## PROBLEM REQUIREMENTS
Keyword search on "tellurium": report each line of the records that contains it.

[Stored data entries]
Calculated properties

Crystal & Space group & System & Theory & Remark & Substitution energy E$_{sub}$ [eV] \\
\hline
Lu4Zr3O12 & P-1 & Hf substituting for Zr (site 2 of 2), 1 in 6 & r2SCAN & doubtful & -0.15 \\
Al$_{4}$Zr$_{2}$C$_{5}$ & No. 166 & iron replacing aluminum (Fe$_{Al}$) (site 2 of 2), site fraction 1/12 & HSE06 & - & 2.88 \\
ZrTa$_{2}$Si$_{2}$ & No. 127 & titanium replacing zirconium (Ti$_{Zr}$), site fraction 1/6 & MACE-MPA-0 (machine-learned potential) & - & -0.03 \\
CaAs2 & Pnma & Te substituting for As (7-fold site), 1 in 16 & r2SCAN+rVV10 & doubtful: it includes the strain energy of another functional's geometry & 0.49 \\
rock-salt SnSe & - & phosphorus replacing selenium (P$_{Se}$), site fraction 1/16 & TM & doubtful: it includes the strain energy of another functional's geometry & 0.94 \\
fluorite-type PtAl$_{2}$ & No. 225 & mercury replacing aluminum (Hg$_{Al}$), site fraction 1/16 & PBEsol & - & 1.63 \\
L12 CoPt$_{3}$ & - & bismuth replacing platinum (Bi$_{Pt}$), site fraction 1/24 & LDA & doubtful: it includes the strain energy of another functional's geometry & 1.22 \\
L12 TaRh$_{3}$ & - & titanium replacing rhodium (Ti$_{Rh}$), site fraction 1/24 & HSE06 & - & 0.15 \\
BaPdSiGe2 & I4mm & In on the Ge site (In(Ge)), substituted fraction x = 1/10 & PBEsol & - & 0.41 \\
RuIrNi$_{2}$Al$_{4}$ & No. 166 & copper replacing iridium (Cu$_{Ir}$), site fraction 1/4 & PBEsol & - & 1.18 \\
Y2CSe & P63/mmc & Cl substituting for Se, 1 in 8 & vdW-DF3-opt1 & doubtful: it includes the strain energy of another functional's geometry & -0.67 \\
MgCd$_{5}$SeTe$_{5}$ & No. 6 & phosphorus replacing tellurium (P$_{Te}$) (site 1 of 5), site fraction 1/10 & LDA & doubtful: it includes the strain energy of another functional's geometry & 1.39 \\
Sr2Zn5Sn3 & Cmm2 & Ca substituting for Sr (next to 4 Sn and 12 Zn), 1 in 6 & PET-MAD-S 1.6 (machine-learned potential) & - & 0.30 \\
HMnNiO$_{3}$ & No. 36 & aluminum replacing manganese (Al$_{Mn}$), site fraction 1/4 & r2SCAN & - & -2.65 \\
As$_{2}$Se$_{3}$ & - & sulfur replacing selenium (S$_{Se}$) (3-fold site) in a sheet, site fraction 1/27 & r2SCAN+D3(BJ)-ATM & - & 0.00 \\
Sr$_{4}$Mg$_{3}$ & No. 65 & indium replacing magnesium (In$_{Mg}$), site fraction 1/12 & HSE06 & doubtful & -0.74 \\
Co$_{2}$Al$_{5}$ & No. 194 & germanium replacing aluminum (Ge$_{Al}$) (next to 10 Al and 3 Co), site fraction 1/20 & LDA & doubtful: it includes the strain energy of another functional's geometry & 0.76 \\
IrSn & No. 164 & cadmium replacing iridium (Cd$_{Ir}$), site fraction 1/18 & PBEsol & - & 0.37 \\
ordered Mg$_{0.25}$Cd$_{0.75}$Se$_{0.25}$Te$_{0.75}$ & No. 38 & bromine replacing selenium (Br$_{Se}$), site fraction 1/4 & PBEsol & - & 0.56 \\
SrGa$_{3}$Al$_{4}$ & No. 123 & silicon replacing aluminum (Si$_{Al}$), site fraction 1/16 & PBEsol & doubtful & 0.48 \\
La$_{4}$Te$_{7}$ & No. 35 & bromine replacing tellurium (Br$_{Te}$) (5-fold site), site fraction 1/21 & rev-vdW-DF2 & doubtful: it includes the strain energy of another functional's geometry & -0.67 \\
AuK₅P₂ & #194 & Rb-on-K substitution (next to 7 K and 4 P), 1 in 30 & HSE06 & - & 0.08 \\
Hf$_{6}$PtSn & No. 200 & iridium replacing platinum (Ir$_{Pt}$), site fraction 1/4 & PBEsol & - & 0.57 \\
Rh$_{5}$PdSe$_{8}$ & No. 22 & tellurium replacing selenium (Te$_{Se}$) (next to 1 Pd and 3 Rh), site fraction 1/16 & r2SCAN & - & 0.21 \\
WO$_{3}$ & No. 129 & gallium replacing tungsten (Ga$_{W}$), site fraction 1/8 & PET-MAD-S 1.6 (machine-learned potential) & - & 8.83 \\
Ta3Nb4 & I4/mmm & W substituting for Ta (site 1 of 2), 1 in 15 & BEEF-vdW & - & -0.07 \\
phi-AgIn2 & I4/mcm & Zr substituting for In, 1 in 16 & r2SCAN & - & -0.01 \\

## RESPONSE TO THIS EXERCISE
MgCd$_{5}$SeTe$_{5}$ & No. 6 & phosphorus replacing tellurium (P$_{Te}$) (site 1 of 5), site fraction 1/10 & LDA & doubtful: it includes the strain energy of another functional's geometry & 1.39 \\
La$_{4}$Te$_{7}$ & No. 35 & bromine replacing tellurium (Br$_{Te}$) (5-fold site), site fraction 1/21 & rev-vdW-DF2 & doubtful: it includes the strain energy of another functional's geometry & -0.67 \\
Rh$_{5}$PdSe$_{8}$ & No. 22 & tellurium replacing selenium (Te$_{Se}$) (next to 1 Pd and 3 Rh), site fraction 1/16 & r2SCAN & - & 0.21 \\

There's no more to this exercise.